WHAT TO PRODUCE: Find the line with "With r²SCAN+rVV10+SOC, we" and the line with "Calculated properties" in the entries below; output exactly those two lines, every line between them, and no others.

INPUT:
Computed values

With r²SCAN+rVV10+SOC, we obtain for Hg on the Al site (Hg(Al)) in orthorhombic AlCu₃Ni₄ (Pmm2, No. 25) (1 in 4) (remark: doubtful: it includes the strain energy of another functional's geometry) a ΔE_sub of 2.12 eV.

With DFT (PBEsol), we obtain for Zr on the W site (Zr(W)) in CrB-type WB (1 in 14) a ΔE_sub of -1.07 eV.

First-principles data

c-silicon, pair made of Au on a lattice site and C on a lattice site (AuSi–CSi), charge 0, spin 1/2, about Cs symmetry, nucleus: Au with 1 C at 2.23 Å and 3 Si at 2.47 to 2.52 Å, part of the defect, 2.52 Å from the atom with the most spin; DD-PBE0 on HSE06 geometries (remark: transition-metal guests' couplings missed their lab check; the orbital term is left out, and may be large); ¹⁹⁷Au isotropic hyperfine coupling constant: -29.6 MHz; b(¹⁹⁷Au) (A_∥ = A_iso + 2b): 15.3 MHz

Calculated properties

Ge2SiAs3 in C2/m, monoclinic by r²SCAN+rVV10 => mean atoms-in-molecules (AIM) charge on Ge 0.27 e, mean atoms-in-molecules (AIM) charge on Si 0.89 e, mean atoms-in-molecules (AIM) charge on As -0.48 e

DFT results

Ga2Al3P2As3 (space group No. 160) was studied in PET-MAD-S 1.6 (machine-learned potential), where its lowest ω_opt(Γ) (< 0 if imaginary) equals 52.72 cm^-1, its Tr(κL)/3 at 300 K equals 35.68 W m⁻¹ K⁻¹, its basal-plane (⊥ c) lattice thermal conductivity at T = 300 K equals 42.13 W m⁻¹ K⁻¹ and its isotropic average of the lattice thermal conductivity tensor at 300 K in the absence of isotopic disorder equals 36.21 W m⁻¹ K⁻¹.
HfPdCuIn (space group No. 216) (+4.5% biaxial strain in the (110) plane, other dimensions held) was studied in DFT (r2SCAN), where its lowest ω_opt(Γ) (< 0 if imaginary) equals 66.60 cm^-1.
...
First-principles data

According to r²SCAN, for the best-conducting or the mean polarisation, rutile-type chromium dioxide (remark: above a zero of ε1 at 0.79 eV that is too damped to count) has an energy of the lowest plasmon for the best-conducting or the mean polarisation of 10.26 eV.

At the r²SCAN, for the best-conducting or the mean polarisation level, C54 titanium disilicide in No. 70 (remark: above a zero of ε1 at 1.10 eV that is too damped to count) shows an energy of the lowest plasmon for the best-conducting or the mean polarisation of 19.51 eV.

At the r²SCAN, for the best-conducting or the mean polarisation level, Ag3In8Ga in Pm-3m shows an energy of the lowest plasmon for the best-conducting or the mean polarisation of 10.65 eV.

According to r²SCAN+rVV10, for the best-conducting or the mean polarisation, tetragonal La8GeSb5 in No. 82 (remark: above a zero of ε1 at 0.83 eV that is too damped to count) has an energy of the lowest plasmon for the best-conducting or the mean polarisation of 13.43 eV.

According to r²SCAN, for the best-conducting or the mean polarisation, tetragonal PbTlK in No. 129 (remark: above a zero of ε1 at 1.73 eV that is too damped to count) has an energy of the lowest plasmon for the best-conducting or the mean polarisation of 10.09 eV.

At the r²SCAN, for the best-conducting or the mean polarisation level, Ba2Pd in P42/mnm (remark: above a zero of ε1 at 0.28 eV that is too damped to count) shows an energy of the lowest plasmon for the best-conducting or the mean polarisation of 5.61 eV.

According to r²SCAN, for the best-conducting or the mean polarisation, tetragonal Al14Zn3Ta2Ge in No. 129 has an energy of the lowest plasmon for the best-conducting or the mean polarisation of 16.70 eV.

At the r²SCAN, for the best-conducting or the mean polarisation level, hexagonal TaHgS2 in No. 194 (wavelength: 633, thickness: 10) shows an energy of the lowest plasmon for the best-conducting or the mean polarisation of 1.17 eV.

TASK OUTPUT:
With r²SCAN+rVV10+SOC, we obtain for Hg on the Al site (Hg(Al)) in orthorhombic AlCu₃Ni₄ (Pmm2, No. 25) (1 in 4) (remark: doubtful: it includes the strain energy of another functional's geometry) a ΔE_sub of 2.12 eV.

With DFT (PBEsol), we obtain for Zr on the W site (Zr(W)) in CrB-type WB (1 in 14) a ΔE_sub of -1.07 eV.

First-principles data

c-silicon, pair made of Au on a lattice site and C on a lattice site (AuSi–CSi), charge 0, spin 1/2, about Cs symmetry, nucleus: Au with 1 C at 2.23 Å and 3 Si at 2.47 to 2.52 Å, part of the defect, 2.52 Å from the atom with the most spin; DD-PBE0 on HSE06 geometries (remark: transition-metal guests' couplings missed their lab check; the orbital term is left out, and may be large); ¹⁹⁷Au isotropic hyperfine coupling constant: -29.6 MHz; b(¹⁹⁷Au) (A_∥ = A_iso + 2b): 15.3 MHz

Calculated properties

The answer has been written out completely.